Task prompt
Output the entries below exactly, from the first line to the line holding "La 4f contribution", both included.

(Stored items)
==================================================

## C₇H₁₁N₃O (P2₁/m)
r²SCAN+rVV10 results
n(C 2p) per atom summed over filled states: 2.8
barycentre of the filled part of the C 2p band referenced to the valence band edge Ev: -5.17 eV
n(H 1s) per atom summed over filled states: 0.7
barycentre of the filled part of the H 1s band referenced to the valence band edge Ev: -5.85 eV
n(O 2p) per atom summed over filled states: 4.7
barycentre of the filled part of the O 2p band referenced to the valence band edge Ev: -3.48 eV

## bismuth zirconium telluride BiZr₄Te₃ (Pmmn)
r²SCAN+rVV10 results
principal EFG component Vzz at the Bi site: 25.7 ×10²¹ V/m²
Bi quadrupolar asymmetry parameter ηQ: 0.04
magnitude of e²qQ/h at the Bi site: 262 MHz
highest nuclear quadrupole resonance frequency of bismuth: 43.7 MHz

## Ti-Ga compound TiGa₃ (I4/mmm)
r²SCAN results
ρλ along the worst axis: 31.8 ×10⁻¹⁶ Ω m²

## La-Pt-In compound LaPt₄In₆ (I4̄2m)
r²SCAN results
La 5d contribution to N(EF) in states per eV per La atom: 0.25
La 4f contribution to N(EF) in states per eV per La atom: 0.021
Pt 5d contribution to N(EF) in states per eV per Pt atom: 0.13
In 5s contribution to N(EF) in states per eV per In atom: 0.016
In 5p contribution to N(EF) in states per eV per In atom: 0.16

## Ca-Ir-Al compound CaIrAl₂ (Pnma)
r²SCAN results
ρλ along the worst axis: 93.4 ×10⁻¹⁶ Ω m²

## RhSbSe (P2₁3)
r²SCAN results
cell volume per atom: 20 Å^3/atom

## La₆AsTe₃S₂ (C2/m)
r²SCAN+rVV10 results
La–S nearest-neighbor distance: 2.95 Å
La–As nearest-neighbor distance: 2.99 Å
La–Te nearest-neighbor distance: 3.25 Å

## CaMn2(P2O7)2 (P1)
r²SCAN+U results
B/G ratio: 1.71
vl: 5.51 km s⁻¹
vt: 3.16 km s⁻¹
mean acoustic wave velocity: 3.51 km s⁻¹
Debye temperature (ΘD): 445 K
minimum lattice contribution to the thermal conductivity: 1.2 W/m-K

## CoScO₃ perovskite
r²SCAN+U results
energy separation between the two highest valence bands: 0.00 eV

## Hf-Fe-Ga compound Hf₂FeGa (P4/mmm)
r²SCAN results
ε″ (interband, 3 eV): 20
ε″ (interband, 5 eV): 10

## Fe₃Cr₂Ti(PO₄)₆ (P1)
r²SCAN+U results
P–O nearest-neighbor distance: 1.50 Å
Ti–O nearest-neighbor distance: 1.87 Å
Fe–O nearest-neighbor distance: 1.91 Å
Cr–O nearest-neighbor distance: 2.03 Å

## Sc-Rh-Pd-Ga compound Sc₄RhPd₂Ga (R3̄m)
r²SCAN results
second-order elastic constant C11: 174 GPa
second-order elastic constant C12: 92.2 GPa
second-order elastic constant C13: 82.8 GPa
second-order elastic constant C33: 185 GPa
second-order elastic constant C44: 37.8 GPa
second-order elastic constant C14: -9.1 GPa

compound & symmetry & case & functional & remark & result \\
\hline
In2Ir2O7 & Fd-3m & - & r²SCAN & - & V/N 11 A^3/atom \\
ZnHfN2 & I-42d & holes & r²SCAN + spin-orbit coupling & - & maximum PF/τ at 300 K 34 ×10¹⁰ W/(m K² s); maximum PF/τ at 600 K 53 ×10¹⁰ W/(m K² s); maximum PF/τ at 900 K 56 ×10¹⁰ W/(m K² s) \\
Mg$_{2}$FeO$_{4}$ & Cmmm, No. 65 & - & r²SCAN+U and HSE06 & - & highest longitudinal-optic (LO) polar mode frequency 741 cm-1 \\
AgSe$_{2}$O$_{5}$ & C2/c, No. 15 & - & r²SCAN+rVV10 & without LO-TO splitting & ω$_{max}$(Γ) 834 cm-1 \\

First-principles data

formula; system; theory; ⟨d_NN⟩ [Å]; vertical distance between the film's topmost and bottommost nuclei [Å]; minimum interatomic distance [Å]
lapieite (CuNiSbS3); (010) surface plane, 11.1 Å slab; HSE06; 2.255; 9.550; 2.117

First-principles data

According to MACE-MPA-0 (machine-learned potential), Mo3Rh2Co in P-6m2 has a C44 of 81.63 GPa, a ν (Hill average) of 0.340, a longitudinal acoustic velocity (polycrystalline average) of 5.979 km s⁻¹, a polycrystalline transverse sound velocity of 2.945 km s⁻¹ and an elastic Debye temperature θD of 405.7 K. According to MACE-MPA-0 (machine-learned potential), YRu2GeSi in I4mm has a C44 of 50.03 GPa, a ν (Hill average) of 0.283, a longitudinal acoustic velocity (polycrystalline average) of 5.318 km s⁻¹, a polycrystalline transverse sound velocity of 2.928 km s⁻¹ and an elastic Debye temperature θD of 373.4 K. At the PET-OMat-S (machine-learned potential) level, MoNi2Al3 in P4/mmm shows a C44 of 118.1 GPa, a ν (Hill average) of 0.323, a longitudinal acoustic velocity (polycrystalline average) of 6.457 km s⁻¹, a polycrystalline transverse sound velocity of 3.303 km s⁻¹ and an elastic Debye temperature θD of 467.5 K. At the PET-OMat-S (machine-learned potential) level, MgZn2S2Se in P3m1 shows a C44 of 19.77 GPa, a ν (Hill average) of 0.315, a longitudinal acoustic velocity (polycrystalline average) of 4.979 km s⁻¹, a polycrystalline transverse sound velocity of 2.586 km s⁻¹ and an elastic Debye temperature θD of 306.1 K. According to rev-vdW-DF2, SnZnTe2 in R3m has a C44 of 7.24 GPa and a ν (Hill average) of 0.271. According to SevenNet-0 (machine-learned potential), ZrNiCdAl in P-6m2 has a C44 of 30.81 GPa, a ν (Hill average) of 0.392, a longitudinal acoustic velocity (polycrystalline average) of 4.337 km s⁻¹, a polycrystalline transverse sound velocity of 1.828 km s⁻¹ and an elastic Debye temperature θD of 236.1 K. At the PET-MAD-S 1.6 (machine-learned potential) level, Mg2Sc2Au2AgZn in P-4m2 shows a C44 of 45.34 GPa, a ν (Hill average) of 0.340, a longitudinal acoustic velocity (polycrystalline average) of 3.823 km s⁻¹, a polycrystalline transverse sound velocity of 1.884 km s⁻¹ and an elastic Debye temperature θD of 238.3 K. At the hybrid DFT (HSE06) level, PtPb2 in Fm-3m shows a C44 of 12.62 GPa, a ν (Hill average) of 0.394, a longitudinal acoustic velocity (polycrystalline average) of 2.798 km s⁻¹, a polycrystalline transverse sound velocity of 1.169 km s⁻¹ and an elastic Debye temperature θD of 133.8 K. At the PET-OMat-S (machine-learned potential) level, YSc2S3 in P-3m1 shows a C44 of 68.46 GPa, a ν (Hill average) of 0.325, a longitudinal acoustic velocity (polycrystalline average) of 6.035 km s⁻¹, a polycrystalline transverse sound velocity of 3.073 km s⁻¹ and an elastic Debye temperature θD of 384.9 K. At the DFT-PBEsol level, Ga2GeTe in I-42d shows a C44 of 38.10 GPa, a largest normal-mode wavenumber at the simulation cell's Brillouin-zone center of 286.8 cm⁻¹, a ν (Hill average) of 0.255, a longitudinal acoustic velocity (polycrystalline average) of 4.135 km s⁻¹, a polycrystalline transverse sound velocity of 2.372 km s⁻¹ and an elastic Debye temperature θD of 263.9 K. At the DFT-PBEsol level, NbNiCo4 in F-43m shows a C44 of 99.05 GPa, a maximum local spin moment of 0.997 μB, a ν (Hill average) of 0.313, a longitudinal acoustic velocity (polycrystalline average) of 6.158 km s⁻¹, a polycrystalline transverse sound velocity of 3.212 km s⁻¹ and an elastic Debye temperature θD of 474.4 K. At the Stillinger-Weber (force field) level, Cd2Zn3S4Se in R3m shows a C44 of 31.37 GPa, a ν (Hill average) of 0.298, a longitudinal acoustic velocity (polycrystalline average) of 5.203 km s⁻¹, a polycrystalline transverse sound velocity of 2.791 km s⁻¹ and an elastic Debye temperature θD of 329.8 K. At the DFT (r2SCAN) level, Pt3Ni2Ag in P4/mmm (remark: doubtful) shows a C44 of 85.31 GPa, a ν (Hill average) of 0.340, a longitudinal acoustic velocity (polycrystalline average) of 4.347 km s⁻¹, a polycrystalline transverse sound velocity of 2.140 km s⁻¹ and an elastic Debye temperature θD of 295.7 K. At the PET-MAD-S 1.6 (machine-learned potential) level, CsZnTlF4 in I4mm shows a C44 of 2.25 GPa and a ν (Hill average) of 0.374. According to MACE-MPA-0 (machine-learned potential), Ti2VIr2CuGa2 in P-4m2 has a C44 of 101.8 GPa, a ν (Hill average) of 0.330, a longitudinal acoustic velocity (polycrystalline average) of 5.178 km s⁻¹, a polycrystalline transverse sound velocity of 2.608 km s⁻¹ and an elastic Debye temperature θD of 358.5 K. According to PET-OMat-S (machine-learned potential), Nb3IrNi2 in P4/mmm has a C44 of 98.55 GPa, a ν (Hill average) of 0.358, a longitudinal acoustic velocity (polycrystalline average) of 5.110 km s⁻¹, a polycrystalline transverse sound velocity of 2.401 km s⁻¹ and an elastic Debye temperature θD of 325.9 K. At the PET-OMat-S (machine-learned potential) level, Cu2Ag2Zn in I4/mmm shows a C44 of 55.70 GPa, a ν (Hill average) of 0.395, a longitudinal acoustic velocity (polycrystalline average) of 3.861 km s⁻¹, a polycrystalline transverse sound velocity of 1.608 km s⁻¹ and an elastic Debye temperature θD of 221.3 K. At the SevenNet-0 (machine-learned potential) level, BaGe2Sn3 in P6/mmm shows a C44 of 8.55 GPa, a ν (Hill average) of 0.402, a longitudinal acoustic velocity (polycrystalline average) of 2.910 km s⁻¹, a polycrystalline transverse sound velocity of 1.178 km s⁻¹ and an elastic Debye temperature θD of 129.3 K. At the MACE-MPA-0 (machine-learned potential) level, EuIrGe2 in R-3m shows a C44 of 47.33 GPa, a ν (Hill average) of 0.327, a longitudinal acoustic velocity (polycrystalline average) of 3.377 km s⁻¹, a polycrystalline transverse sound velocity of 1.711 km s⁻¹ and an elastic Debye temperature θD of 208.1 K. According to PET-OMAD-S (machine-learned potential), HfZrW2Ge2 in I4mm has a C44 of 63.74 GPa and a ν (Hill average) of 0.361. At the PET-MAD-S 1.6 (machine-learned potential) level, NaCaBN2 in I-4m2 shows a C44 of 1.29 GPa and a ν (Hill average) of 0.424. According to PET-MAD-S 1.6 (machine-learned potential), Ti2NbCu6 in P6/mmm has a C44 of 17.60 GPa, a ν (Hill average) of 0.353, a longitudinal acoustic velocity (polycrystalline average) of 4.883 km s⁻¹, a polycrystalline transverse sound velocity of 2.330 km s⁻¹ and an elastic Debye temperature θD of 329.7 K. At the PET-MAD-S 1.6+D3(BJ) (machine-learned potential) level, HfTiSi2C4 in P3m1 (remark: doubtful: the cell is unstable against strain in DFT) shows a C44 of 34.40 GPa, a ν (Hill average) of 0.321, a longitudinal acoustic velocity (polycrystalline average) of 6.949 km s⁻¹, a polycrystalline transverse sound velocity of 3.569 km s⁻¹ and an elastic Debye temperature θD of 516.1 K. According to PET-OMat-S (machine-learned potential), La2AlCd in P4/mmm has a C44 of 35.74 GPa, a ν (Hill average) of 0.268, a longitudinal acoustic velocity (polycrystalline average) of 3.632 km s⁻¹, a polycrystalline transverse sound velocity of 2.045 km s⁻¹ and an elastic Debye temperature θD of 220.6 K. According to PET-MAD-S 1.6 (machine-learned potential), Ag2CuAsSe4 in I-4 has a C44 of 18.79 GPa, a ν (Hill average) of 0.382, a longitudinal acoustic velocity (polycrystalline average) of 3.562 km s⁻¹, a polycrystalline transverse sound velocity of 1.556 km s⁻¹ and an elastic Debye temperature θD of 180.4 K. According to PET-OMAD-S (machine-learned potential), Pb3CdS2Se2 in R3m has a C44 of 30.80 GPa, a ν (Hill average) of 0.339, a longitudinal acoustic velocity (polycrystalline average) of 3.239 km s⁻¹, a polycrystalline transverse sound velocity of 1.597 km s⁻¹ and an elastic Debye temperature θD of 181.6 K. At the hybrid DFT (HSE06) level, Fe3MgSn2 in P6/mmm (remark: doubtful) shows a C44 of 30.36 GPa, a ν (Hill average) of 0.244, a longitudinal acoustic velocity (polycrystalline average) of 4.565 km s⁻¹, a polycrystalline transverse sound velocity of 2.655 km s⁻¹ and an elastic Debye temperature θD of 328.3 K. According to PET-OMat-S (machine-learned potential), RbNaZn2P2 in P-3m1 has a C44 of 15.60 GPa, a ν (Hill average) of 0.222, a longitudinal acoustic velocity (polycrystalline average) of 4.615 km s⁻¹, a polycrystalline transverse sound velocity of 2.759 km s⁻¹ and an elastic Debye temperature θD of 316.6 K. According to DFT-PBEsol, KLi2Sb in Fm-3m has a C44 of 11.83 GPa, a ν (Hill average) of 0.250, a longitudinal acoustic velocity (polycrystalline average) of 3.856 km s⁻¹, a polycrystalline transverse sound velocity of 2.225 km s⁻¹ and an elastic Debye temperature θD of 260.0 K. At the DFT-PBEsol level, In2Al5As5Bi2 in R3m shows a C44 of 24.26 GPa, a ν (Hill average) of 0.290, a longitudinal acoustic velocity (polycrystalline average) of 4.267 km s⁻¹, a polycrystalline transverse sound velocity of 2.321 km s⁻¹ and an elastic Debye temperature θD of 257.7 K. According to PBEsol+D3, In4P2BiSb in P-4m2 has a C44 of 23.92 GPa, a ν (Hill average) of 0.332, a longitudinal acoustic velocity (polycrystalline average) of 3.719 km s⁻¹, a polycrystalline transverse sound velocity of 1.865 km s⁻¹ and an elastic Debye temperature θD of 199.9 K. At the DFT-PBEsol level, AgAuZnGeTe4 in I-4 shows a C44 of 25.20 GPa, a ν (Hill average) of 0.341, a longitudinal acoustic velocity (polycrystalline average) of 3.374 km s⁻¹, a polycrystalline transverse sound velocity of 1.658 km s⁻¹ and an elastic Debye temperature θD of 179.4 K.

==================================================

Exercise answer
## C₇H₁₁N₃O (P2₁/m)
r²SCAN+rVV10 results
n(C 2p) per atom summed over filled states: 2.8
barycentre of the filled part of the C 2p band referenced to the valence band edge Ev: -5.17 eV
n(H 1s) per atom summed over filled states: 0.7
barycentre of the filled part of the H 1s band referenced to the valence band edge Ev: -5.85 eV
n(O 2p) per atom summed over filled states: 4.7
barycentre of the filled part of the O 2p band referenced to the valence band edge Ev: -3.48 eV

## bismuth zirconium telluride BiZr₄Te₃ (Pmmn)
r²SCAN+rVV10 results
principal EFG component Vzz at the Bi site: 25.7 ×10²¹ V/m²
Bi quadrupolar asymmetry parameter ηQ: 0.04
magnitude of e²qQ/h at the Bi site: 262 MHz
highest nuclear quadrupole resonance frequency of bismuth: 43.7 MHz

## Ti-Ga compound TiGa₃ (I4/mmm)
r²SCAN results
ρλ along the worst axis: 31.8 ×10⁻¹⁶ Ω m²

## La-Pt-In compound LaPt₄In₆ (I4̄2m)
r²SCAN results
La 5d contribution to N(EF) in states per eV per La atom: 0.25
La 4f contribution to N(EF) in states per eV per La atom: 0.021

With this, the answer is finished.